--- WORK TO BE COMPLETED ---
Extract each line of the data and write it out again exactly.

·····

Values estimated by a neural network for materials that may not exist (not first-principles results).

In3AlAs3PCl18F6(103) surface (space group P-1), from the bulk band edges by ML-r2SCAN+U -> EA 4.25 eV
ZnMg2N2(101) surface (space group I4/mmm), from the bulk band edges by ML-r2SCAN -> EA 2.76 eV
Sr5Ge3O11(011) surface (space group P-1), from the bulk band edges by ML-r2SCAN -> EA 1.16 eV
BaSr3Pd2O6 (space group Pmm2), (010) surface, from the bulk band edges by ML-r2SCAN -> EA 1.76 eV
FeF3(11-20) surface (space group R-3c), from the bulk band edges by ML-HSE06 -> EA 6.78 eV
CoCd2AgS4(001) surface (space group I-42m), from the bulk band edges by ML-HSE06 -> EA 4.69 eV
YSr2SbS6(10-2) surface (space group P21/c), from the bulk band edges by ML-HSE06 -> EA 4.46 eV
Ca2Ge3O8(010) surface (space group C2/m), from the bulk band edges by ML-r2SCAN -> EA 2.98 eV
Ag5Ca2Sr3P5O20(10-3) surface (space group P21), from the bulk band edges by ML-HSE06 -> EA 2.71 eV
Au3Rb3Sb2(0001) surface (space group R-3m), from the bulk band edges by ML-r2SCAN+rVV10 -> EA 1.69 eV
LiLaBaSe3(121) surface (space group Pnma), from the bulk band edges by ML-r2SCAN+rVV10 -> EA 3.28 eV
Cd4TeSe3(10-116) surface (space group R3m), from the bulk band edges by ML-HSE06 -> EA 4.76 eV
Sc2GeO4Se (space group Pbcm), (100) surface, from the bulk band edges by ML-r2SCAN -> EA 3.62 eV
NbAc3O7(101) surface (space group Cmcm), from the bulk band edges by ML-r2SCAN -> EA 2.45 eV
MoB6O12(0001) surface (space group R-3), from the bulk band edges by ML-r2SCAN -> EA 5.28 eV
BTaO4(010) surface (space group C2/m), from the bulk band edges by ML-r2SCAN -> EA 3.54 eV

·····

--- YOUR SOLUTION ---
Values estimated by a neural network for materials that may not exist (not first-principles results).

In3AlAs3PCl18F6(103) surface (space group P-1), from the bulk band edges by ML-r2SCAN+U -> EA 4.25 eV
ZnMg2N2(101) surface (space group I4/mmm), from the bulk band edges by ML-r2SCAN -> EA 2.76 eV
Sr5Ge3O11(011) surface (space group P-1), from the bulk band edges by ML-r2SCAN -> EA 1.16 eV
BaSr3Pd2O6 (space group Pmm2), (010) surface, from the bulk band edges by ML-r2SCAN -> EA 1.76 eV
FeF3(11-20) surface (space group R-3c), from the bulk band edges by ML-HSE06 -> EA 6.78 eV
CoCd2AgS4(001) surface (space group I-42m), from the bulk band edges by ML-HSE06 -> EA 4.69 eV
YSr2SbS6(10-2) surface (space group P21/c), from the bulk band edges by ML-HSE06 -> EA 4.46 eV
Ca2Ge3O8(010) surface (space group C2/m), from the bulk band edges by ML-r2SCAN -> EA 2.98 eV
Ag5Ca2Sr3P5O20(10-3) surface (space group P21), from the bulk band edges by ML-HSE06 -> EA 2.71 eV
Au3Rb3Sb2(0001) surface (space group R-3m), from the bulk band edges by ML-r2SCAN+rVV10 -> EA 1.69 eV
LiLaBaSe3(121) surface (space group Pnma), from the bulk band edges by ML-r2SCAN+rVV10 -> EA 3.28 eV
Cd4TeSe3(10-116) surface (space group R3m), from the bulk band edges by ML-HSE06 -> EA 4.76 eV
Sc2GeO4Se (space group Pbcm), (100) surface, from the bulk band edges by ML-r2SCAN -> EA 3.62 eV
NbAc3O7(101) surface (space group Cmcm), from the bulk band edges by ML-r2SCAN -> EA 2.45 eV
MoB6O12(0001) surface (space group R-3), from the bulk band edges by ML-r2SCAN -> EA 5.28 eV
BTaO4(010) surface (space group C2/m), from the bulk band edges by ML-r2SCAN -> EA 3.54 eV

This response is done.